▶ _EXERCISE DESCRIPTION_:
Please return, with no alterations, the lines below from the very first through the one that contains "- α-PbO2-type TiO2".

▶ _TASK INPUTS_:
Relaxed structures from a DFT study of these cases:
- rutile TiO2 with 2 Er for Ti and 1 O vacancy in 8 formula units; lowest arrangement found, stress-free
- anatase TiO2 with 2 Er for Ti and 1 O vacancy in 8 formula units; lowest arrangement found, stress-free
- α-PbO2-type TiO2 with 2 Er for Ti and 1 O vacancy in 8 formula units; lowest arrangement found, stress-free
- brookite TiO2 with 2 Er for Ti and 1 O vacancy in 8 formula units; lowest arrangement found, stress-free

They can include metastable forms, forms that only their symmetry keeps from distorting, and reference structures, such as a clean host or a free molecule. Many lattices were held, and may come from another functional. Learned potentials proposed many of the starting structures, and made any amorphous part.

A crystal, started in the rutile structure (Er2Ti6O15), relaxed in PBEsol with the lattice free:
{"group": "Imm2", "cell": {"a": 6.349, "b": 12.461, "c": 7.026}, "sites": [["Er", "4d", 0, 0.25, 0.9743], ["O", "2a", 0, 0, 0.3084], ["O", "2a", 0, 0, 0.6794], ["O", "2b", 0, 0.5, 0.3207], ["O", "4d", 0, 0.2449, 0.6603], ["O", "4d", 0, 0.2484, 0.3021], ["O", "8e", 0.1993, 0.3915, 0.9934], ["O", "8e", 0.2123, 0.11, 0.0102], ["Ti", "2a", 0, 0, 0.0524], ["Ti", "2b", 0, 0.5, 0.0623], ["Ti", "4d", 0, 0.1163, 0.5139], ["Ti", "4d", 0, 0.3562, 0.4647]]}

A crystal, started in the rutile structure (Er2Ti6O15), relaxed in r2SCAN+rVV10 with the lattice free:
{"group": "Imm2", "cell": {"a": 6.348, "b": 12.508, "c": 6.996}, "sites": [["Er", "4d", 0, 0.25, 0.9756], ["O", "2a", 0, 0, 0.3074], ["O", "2a", 0, 0, 0.6818], ["O", "2b", 0, 0.5, 0.3188], ["O", "4d", 0, 0.244, 0.661], ["O", "4d", 0, 0.249, 0.303], ["O", "8e", 0.1995, 0.3915, 0.9917], ["O", "8e", 0.2127, 0.1101, 0.0112], ["Ti", "2a", 0, 0, 0.0503], ["Ti", "2b", 0, 0.5, 0.0596], ["Ti", "4d", 0, 0.1161, 0.5138], ["Ti", "4d", 0, 0.3566, 0.4661]]}

A crystal, started in the rutile structure (Er2Ti6O15), relaxed in LDA with the lattice free:
{"group": "Imm2", "cell": {"a": 6.306, "b": 12.374, "c": 6.923}, "sites": [["Er", "4d", 0, 0.25, 0.9757], ["O", "2a", 0, 0, 0.308], ["O", "2a", 0, 0, 0.6829], ["O", "2b", 0, 0.5, 0.3228], ["O", "4d", 0, 0.2452, 0.661], ["O", "4d", 0, 0.2466, 0.3023], ["O", "8e", 0.1994, 0.3917, 0.9936], ["O", "8e", 0.2124, 0.1101, 0.0091], ["Ti", "2a", 0, 0, 0.0478], ["Ti", "2b", 0, 0.5, 0.0621], ["Ti", "4d", 0, 0.1162, 0.5131], ["Ti", "4d", 0, 0.3559, 0.465]]}

A crystal, started in the columbite structure (2 Er, 15 O and 6 Ti atoms), relaxed in PBEsol with the lattice free:
23
Lattice="0.1731 -0.1018 5.0682 4.6956 5.3712 0.0455 -4.7057 5.3799 -0.2741" pbc="T T T"
O -1.365 4.971 0.304
O -1.702 7.697 0.373
O 3.59 4.884 0.481
Ti -2.519 3.696 0.978
Ti 0.054 6.142 1.119
Er -0.057 1.299 1.4
O 1.017 4.637 1.65
Ti 2.733 3.832 1.761
O -3.647 4.803 1.938
O 1.184 7.358 1.888
O -1.338 2.977 2.319
O -1.062 5.874 2.741
O 1.383 2.507 2.859
O 3.344 5.685 2.947
O -1.018 8.582 2.963
Ti 2.275 7.088 3.601
Er -0.066 4.082 3.651
Ti -2.05 7.031 3.706
Ti 0.149 9.941 3.725
O -3.553 6.059 4.333
O 1.037 5.968 4.462
O 1.303 8.683 4.463
O -1.137 2.29 4.844

A crystal, started in the columbite structure (2 Er, 15 O and 6 Ti atoms), loosely relaxed in r2SCAN+rVV10 with the lattice free:
23
Lattice="0.1575 -0.0989 5.0697 4.6996 5.3732 0.0341 -4.6793 5.3558 -0.2579" pbc="T T T"
O -1.361 4.954 0.284
O -1.578 7.637 0.412
O 3.579 4.887 0.465
Ti -2.497 3.69 0.989
Ti 0.013 6.197 1.097
Er -0.053 1.302 1.408
O 1.009 4.621 1.616
Ti 2.725 3.861 1.758
O 1.187 7.341 1.888
O -3.632 4.78 1.961
O -1.34 2.973 2.339
O -1.06 5.854 2.734
O 1.393 2.493 2.854
O 3.33 5.67 2.927
O -1.004 8.561 2.99
Ti 2.267 7.082 3.606
Er -0.042 4.073 3.652
Ti -2.018 6.997 3.734
Ti 0.155 9.924 3.731
O -3.531 6.044 4.364
O 1.031 5.968 4.458
O 1.304 8.667 4.467
O -1.147 2.272 4.859

A crystal, started in the columbite structure (2 Er, 15 O and 6 Ti atoms), loosely relaxed in LDA with the lattice free:
23
Lattice="0.1421 -0.0859 5.0094 4.6598 5.2913 0.0327 -4.6442 5.2778 -0.2293" pbc="T T T"
O -1.372 4.91 0.259
O 3.537 4.812 0.451
O -1.507 7.509 0.451
Ti -2.479 3.643 0.99
Ti -0.05 6.171 1.079
Er -0.063 1.285 1.398
O 0.986 4.562 1.606
Ti 2.676 3.84 1.775
O 1.172 7.249 1.894
O -3.619 4.717 1.956
O -1.323 2.927 2.317
O -1.061 5.742 2.7
O 1.398 2.45 2.803
O 3.273 5.555 2.88
O -1.001 8.409 3.007
Er -0.028 4.011 3.624
Ti 2.223 6.994 3.573
Ti -1.987 6.872 3.73
Ti 0.124 9.79 3.711
O -3.531 5.982 4.337
O 1.004 5.887 4.417
O 1.28 8.536 4.433
O -1.138 2.26 4.806

A crystal, started in the brookite structure (Er2Ti6O15), relaxed in PBEsol with the lattice free:
{"group": "P-1", "cell": {"a": 5.06, "b": 5.229, "c": 10.149, "alpha": 94.73, "beta": 93.21, "gamma": 95.62}, "sites": [["Er", "2i", 0.1608, 0.923, 0.8614], ["O", "1g", 0, 0.5, 0.5], ["O", "2i", 0.0604, 0.929, 0.3234], ["O", "2i", 0.0696, 0.4618, 0.2294], ["O", "2i", 0.2369, 0.1176, 0.0635], ["O", "2i", 0.2993, 0.6078, 0.9712], ["O", "2i", 0.3966, 0.1968, 0.5291], ["O", "2i", 0.412, 0.7059, 0.7144], ["O", "2i", 0.4297, 0.2282, 0.7733], ["Ti", "2i", 0.1545, 0.3965, 0.6503], ["Ti", "2i", 0.3646, 0.4546, 0.1203], ["Ti", "2i", 0.4132, 0.0083, 0.3608]]}

A crystal, started in the brookite structure (Er2Ti6O15), loosely relaxed in r2SCAN+rVV10 with the lattice free:
{"group": "P-1", "cell": {"a": 5.051, "b": 5.222, "c": 10.171, "alpha": 94.86, "beta": 93.11, "gamma": 95.59}, "sites": [["Er", "2i", 0.1629, 0.9237, 0.8625], ["O", "1g", 0, 0.5, 0.5], ["O", "2i", 0.057, 0.9338, 0.3261], ["O", "2i", 0.0683, 0.465, 0.2296], ["O", "2i", 0.239, 0.1168, 0.0652], ["O", "2i", 0.2975, 0.6056, 0.9712], ["O", "2i", 0.4036, 0.201, 0.5297], ["O", "2i", 0.4136, 0.7046, 0.7143], ["O", "2i", 0.4314, 0.227, 0.7735], ["Ti", "2i", 0.1561, 0.3959, 0.6492], ["Ti", "2i", 0.3638, 0.4568, 0.121], ["Ti", "2i", 0.4109, 0.0098, 0.3612]]}

A crystal, started in the brookite structure (Er2Ti6O15), loosely relaxed in LDA with the lattice free:
{"group": "P-1", "cell": {"a": 5.007, "b": 5.176, "c": 10.069, "alpha": 94.8, "beta": 93.25, "gamma": 95.54}, "sites": [["Er", "2i", 0.1622, 0.9233, 0.8618], ["O", "1g", 0, 0.5, 0.5], ["O", "2i", 0.0565, 0.9311, 0.3239], ["O", "2i", 0.0688, 0.4621, 0.2294], ["O", "2i", 0.239, 0.1142, 0.0648], ["O", "2i", 0.2975, 0.6054, 0.9703], ["O", "2i", 0.3992, 0.1992, 0.5291], ["O", "2i", 0.4136, 0.7045, 0.7147], ["O", "2i", 0.4325, 0.2272, 0.7734], ["Ti", "2i", 0.1575, 0.3961, 0.6499], ["Ti", "2i", 0.3644, 0.4546, 0.1208], ["Ti", "2i", 0.411, 0.0088, 0.3604]]}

▶ _EXERCISE RESULT_:
Relaxed structures from a DFT study of these cases:
- rutile TiO2 with 2 Er for Ti and 1 O vacancy in 8 formula units; lowest arrangement found, stress-free
- anatase TiO2 with 2 Er for Ti and 1 O vacancy in 8 formula units; lowest arrangement found, stress-free
- α-PbO2-type TiO2 with 2 Er for Ti and 1 O vacancy in 8 formula units; lowest arrangement found, stress-free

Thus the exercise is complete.